• [Exercise] Could the entries below be retyped exactly and in full?

• [Task material]
Rough figures, taken from calculations and perturbed at random.

Going by approximate r²SCAN+rVV10, the reversible work per unit area to separate the interface into two free surfaces for Pt$_{2}$Si (100) (ThH2 type) covered by Pt (001) should be about 3.7 J m⁻².
Q: What is the approximate r²SCAN+rVV10 work per unit area to separate the interface into two free surfaces for the TiAl$_{3}$ (001) [I4/mmm]/ThS$_{2}$ (100) [Pnma] interface (remark: this method failed a lab check: work of separation)? A: about 1.70 J m⁻².
Density functional theory with approximate r²SCAN+rVV10 puts the work per unit area to separate the interface into two free surfaces for the TaSi$_{2}$ (10$\bar{1}$0) [P6$_{4}$22]/Te$_{3}$SeO$_{8}$ (001) [P$\bar{1}$] interface (remark: this method failed a lab check: work of separation) at 2.36 J m⁻².
Applied to the YPt$_{3}$ (110) [Pm$\bar{3}$m]/HfO$_{2}$ (110) [Pca2$_{1}$] interface (remark: this method failed a lab check: work of separation), approximate r²SCAN+rVV10 gives the work per unit area to separate the interface into two free surfaces as about 2.34 J m⁻².
For reference, the approximate r²SCAN+rVV10 work per unit area to separate the interface into two free surfaces for the ZrO$_{2}$ (100) [Pca2$_{1}$]/CaZnF$_{4}$ (001) [I4$_{1}$/a] interface is about 2.53 J m⁻².
The reversible work per unit area to separate the interface into two free surfaces that approximate r²SCAN+rVV10 assigns to SiO$_{2}$ (111) (α-cristobalite structure) covered by Cu (001) (remark: this method failed a lab check: a work of adhesion's change between two substrates) is 0.31 J m⁻².
Using approximate r²SCAN+rVV10, we find that the work per unit area to separate the interface into two free surfaces for P63/mmc Zr(0001) on P-62m TaN(11-20) is 4.42 J m⁻².
The approximate r²SCAN+rVV10 prediction for the work per unit area to separate the interface into two free surfaces of the Co (100) [Fm$\bar{3}$m]/BaO (100) [Fm$\bar{3}$m] interface (remark: this method failed a lab check: work of separation) is 0.70 J m⁻².
Approximate r²SCAN+rVV10 work per unit area to separate the interface into two free surfaces for Fm-3m Fe3Si(111) on P63/mmc Sc2O2S(0001) (remark: this method failed a lab check: work of separation): about 2.2 J m⁻².
In the approximate r²SCAN+rVV10 description of the CoCl$_{2}$ homobilayer, the energy per unit area required to separate the layers is 0.7 J m⁻².
Based on approximate r²SCAN+rVV10, the work per unit area to separate the interface into two free surfaces for the WSi$_{2}$ (110) [I4/mmm]/SnSe$_{2}$ (0001) [P$\bar{3}$m1] interface (remark: this method failed a lab check: work of separation) is estimated at 1.31 J m⁻².
What does approximate r²SCAN+rVV10 give for the work per unit area to separate the interface into two free surfaces of C2/c Lu2SiO5(10-1) on I-42d AgAlTe2(101)? about 0.6 J m⁻².
The short answer is that the approximate r²SCAN+rVV10 reversible work per unit area to separate the interface into two free surfaces for YPO$_{4}$ (100) (zircon type) covered by Pd (111) (remark: this method failed a lab check: a work of adhesion's change between two substrates) is about 0.8 J m⁻².
For CaTiO$_{3}$ (100) (orthorhombic perovskite type) covered by In (101) (remark: this method failed a lab check: a work of adhesion's change between two substrates), approximate r²SCAN+rVV10 gives the reversible work per unit area to separate the interface into two free surfaces as 0.5 J m⁻².
In approximate r²SCAN+rVV10, the work per unit area to separate the interface into two free surfaces associated with the Nb$_{2}$GaC (0001) [P6$_{3}$/mmc]/SrMg$_{2}$As$_{2}$ (10$\bar{1}$1) [P$\bar{3}$m1] interface (remark: this method failed a lab check: work of separation) is 1.04 J m⁻².
Calculated results with some random noise added

At the approximate HSE06 level, a Sc–C defect pair (Sc_Si–C_Si) in 4H-SiC shows a pairing energy (positive if bound) for C_Si⁰ + Sc_Si¹⁻ ⇌ (C_Si-Sc_Si)¹⁻ of 0.26 eV. According to approximate HSE06, a Cu–Lu defect pair (Cu_i–Lu_Hf) in monoclinic HfO2 (P21/c) has a pairing energy (positive if bound) for Lu_Hf¹⁻ + Cu_i²⁺ ⇌ (Lu_Hf-Cu_i)¹⁺ of 0.4 eV. According to approximate HSE06, a Ga–In defect pair (Ga_i–In_Ga) in β-Ga2O3 has a pairing energy (positive if bound) for In_Ga⁰ + Ga_i³⁺ ⇌ (In_Ga-Ga_i)³⁺ of -0.18 eV. According to approximate HSE06, a Sn–Pt defect pair (Sn_Si–Pt_Si) in diamond cubic Si has a pairing energy (positive if bound) for Pt_Si¹⁺ + Sn_Si⁰ ⇌ (Pt_Si-Sn_Si)¹⁺ of 0.02 eV. According to approximate HSE06, P on Si's site next to P on Si's site in ZrSiO4 (I41/amd) (remark: some electrons of P_Si–P_Si(-4) may be the host's own; P_Si–P_Si(-4) may not be converged; some electrons of P_Si(-3) may be the host's own) has a pairing energy (positive if bound) for P_Si³⁻ + P_Si¹⁻ ⇌ (P_Si-P_Si)⁴⁻ of 0.03 eV. According to approximate HSE06, a Cl–Cl defect pair (Cl_O–Cl_O) in α-Al2O3 has a pairing energy (positive if bound) for neutral pair from neutral constituents of 2.96 eV. According to approximate HSE06, a Li–In defect pair (Li_Ga–In_Ga) in wurtzite GaN has a pairing energy (positive if bound) for In_Ga⁰ + Li_Ga¹⁺ ⇌ (In_Ga-Li_Ga)¹⁺ of 0.01 eV. According to approximate HSE06, a Li–Hf defect pair (Li_Al–Hf_Al) in wurtzite AlN (remark: at or just beyond a band edge in HSE06) has a (1-/2-) defect level below the bottom of the conduction band of -0.23 eV.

• [Response area]
Rough figures, taken from calculations and perturbed at random.

Going by approximate r²SCAN+rVV10, the reversible work per unit area to separate the interface into two free surfaces for Pt$_{2}$Si (100) (ThH2 type) covered by Pt (001) should be about 3.7 J m⁻².
Q: What is the approximate r²SCAN+rVV10 work per unit area to separate the interface into two free surfaces for the TiAl$_{3}$ (001) [I4/mmm]/ThS$_{2}$ (100) [Pnma] interface (remark: this method failed a lab check: work of separation)? A: about 1.70 J m⁻².
Density functional theory with approximate r²SCAN+rVV10 puts the work per unit area to separate the interface into two free surfaces for the TaSi$_{2}$ (10$\bar{1}$0) [P6$_{4}$22]/Te$_{3}$SeO$_{8}$ (001) [P$\bar{1}$] interface (remark: this method failed a lab check: work of separation) at 2.36 J m⁻².
Applied to the YPt$_{3}$ (110) [Pm$\bar{3}$m]/HfO$_{2}$ (110) [Pca2$_{1}$] interface (remark: this method failed a lab check: work of separation), approximate r²SCAN+rVV10 gives the work per unit area to separate the interface into two free surfaces as about 2.34 J m⁻².
For reference, the approximate r²SCAN+rVV10 work per unit area to separate the interface into two free surfaces for the ZrO$_{2}$ (100) [Pca2$_{1}$]/CaZnF$_{4}$ (001) [I4$_{1}$/a] interface is about 2.53 J m⁻².
The reversible work per unit area to separate the interface into two free surfaces that approximate r²SCAN+rVV10 assigns to SiO$_{2}$ (111) (α-cristobalite structure) covered by Cu (001) (remark: this method failed a lab check: a work of adhesion's change between two substrates) is 0.31 J m⁻².
Using approximate r²SCAN+rVV10, we find that the work per unit area to separate the interface into two free surfaces for P63/mmc Zr(0001) on P-62m TaN(11-20) is 4.42 J m⁻².
The approximate r²SCAN+rVV10 prediction for the work per unit area to separate the interface into two free surfaces of the Co (100) [Fm$\bar{3}$m]/BaO (100) [Fm$\bar{3}$m] interface (remark: this method failed a lab check: work of separation) is 0.70 J m⁻².
Approximate r²SCAN+rVV10 work per unit area to separate the interface into two free surfaces for Fm-3m Fe3Si(111) on P63/mmc Sc2O2S(0001) (remark: this method failed a lab check: work of separation): about 2.2 J m⁻².
In the approximate r²SCAN+rVV10 description of the CoCl$_{2}$ homobilayer, the energy per unit area required to separate the layers is 0.7 J m⁻².
Based on approximate r²SCAN+rVV10, the work per unit area to separate the interface into two free surfaces for the WSi$_{2}$ (110) [I4/mmm]/SnSe$_{2}$ (0001) [P$\bar{3}$m1] interface (remark: this method failed a lab check: work of separation) is estimated at 1.31 J m⁻².
What does approximate r²SCAN+rVV10 give for the work per unit area to separate the interface into two free surfaces of C2/c Lu2SiO5(10-1) on I-42d AgAlTe2(101)? about 0.6 J m⁻².
The short answer is that the approximate r²SCAN+rVV10 reversible work per unit area to separate the interface into two free surfaces for YPO$_{4}$ (100) (zircon type) covered by Pd (111) (remark: this method failed a lab check: a work of adhesion's change between two substrates) is about 0.8 J m⁻².
For CaTiO$_{3}$ (100) (orthorhombic perovskite type) covered by In (101) (remark: this method failed a lab check: a work of adhesion's change between two substrates), approximate r²SCAN+rVV10 gives the reversible work per unit area to separate the interface into two free surfaces as 0.5 J m⁻².
In approximate r²SCAN+rVV10, the work per unit area to separate the interface into two free surfaces associated with the Nb$_{2}$GaC (0001) [P6$_{3}$/mmc]/SrMg$_{2}$As$_{2}$ (10$\bar{1}$1) [P$\bar{3}$m1] interface (remark: this method failed a lab check: work of separation) is 1.04 J m⁻².
Calculated results with some random noise added

At the approximate HSE06 level, a Sc–C defect pair (Sc_Si–C_Si) in 4H-SiC shows a pairing energy (positive if bound) for C_Si⁰ + Sc_Si¹⁻ ⇌ (C_Si-Sc_Si)¹⁻ of 0.26 eV. According to approximate HSE06, a Cu–Lu defect pair (Cu_i–Lu_Hf) in monoclinic HfO2 (P21/c) has a pairing energy (positive if bound) for Lu_Hf¹⁻ + Cu_i²⁺ ⇌ (Lu_Hf-Cu_i)¹⁺ of 0.4 eV. According to approximate HSE06, a Ga–In defect pair (Ga_i–In_Ga) in β-Ga2O3 has a pairing energy (positive if bound) for In_Ga⁰ + Ga_i³⁺ ⇌ (In_Ga-Ga_i)³⁺ of -0.18 eV. According to approximate HSE06, a Sn–Pt defect pair (Sn_Si–Pt_Si) in diamond cubic Si has a pairing energy (positive if bound) for Pt_Si¹⁺ + Sn_Si⁰ ⇌ (Pt_Si-Sn_Si)¹⁺ of 0.02 eV. According to approximate HSE06, P on Si's site next to P on Si's site in ZrSiO4 (I41/amd) (remark: some electrons of P_Si–P_Si(-4) may be the host's own; P_Si–P_Si(-4) may not be converged; some electrons of P_Si(-3) may be the host's own) has a pairing energy (positive if bound) for P_Si³⁻ + P_Si¹⁻ ⇌ (P_Si-P_Si)⁴⁻ of 0.03 eV. According to approximate HSE06, a Cl–Cl defect pair (Cl_O–Cl_O) in α-Al2O3 has a pairing energy (positive if bound) for neutral pair from neutral constituents of 2.96 eV. According to approximate HSE06, a Li–In defect pair (Li_Ga–In_Ga) in wurtzite GaN has a pairing energy (positive if bound) for In_Ga⁰ + Li_Ga¹⁺ ⇌ (In_Ga-Li_Ga)¹⁺ of 0.01 eV. According to approximate HSE06, a Li–Hf defect pair (Li_Al–Hf_Al) in wurtzite AlN (remark: at or just beyond a band edge in HSE06) has a (1-/2-) defect level below the bottom of the conduction band of -0.23 eV.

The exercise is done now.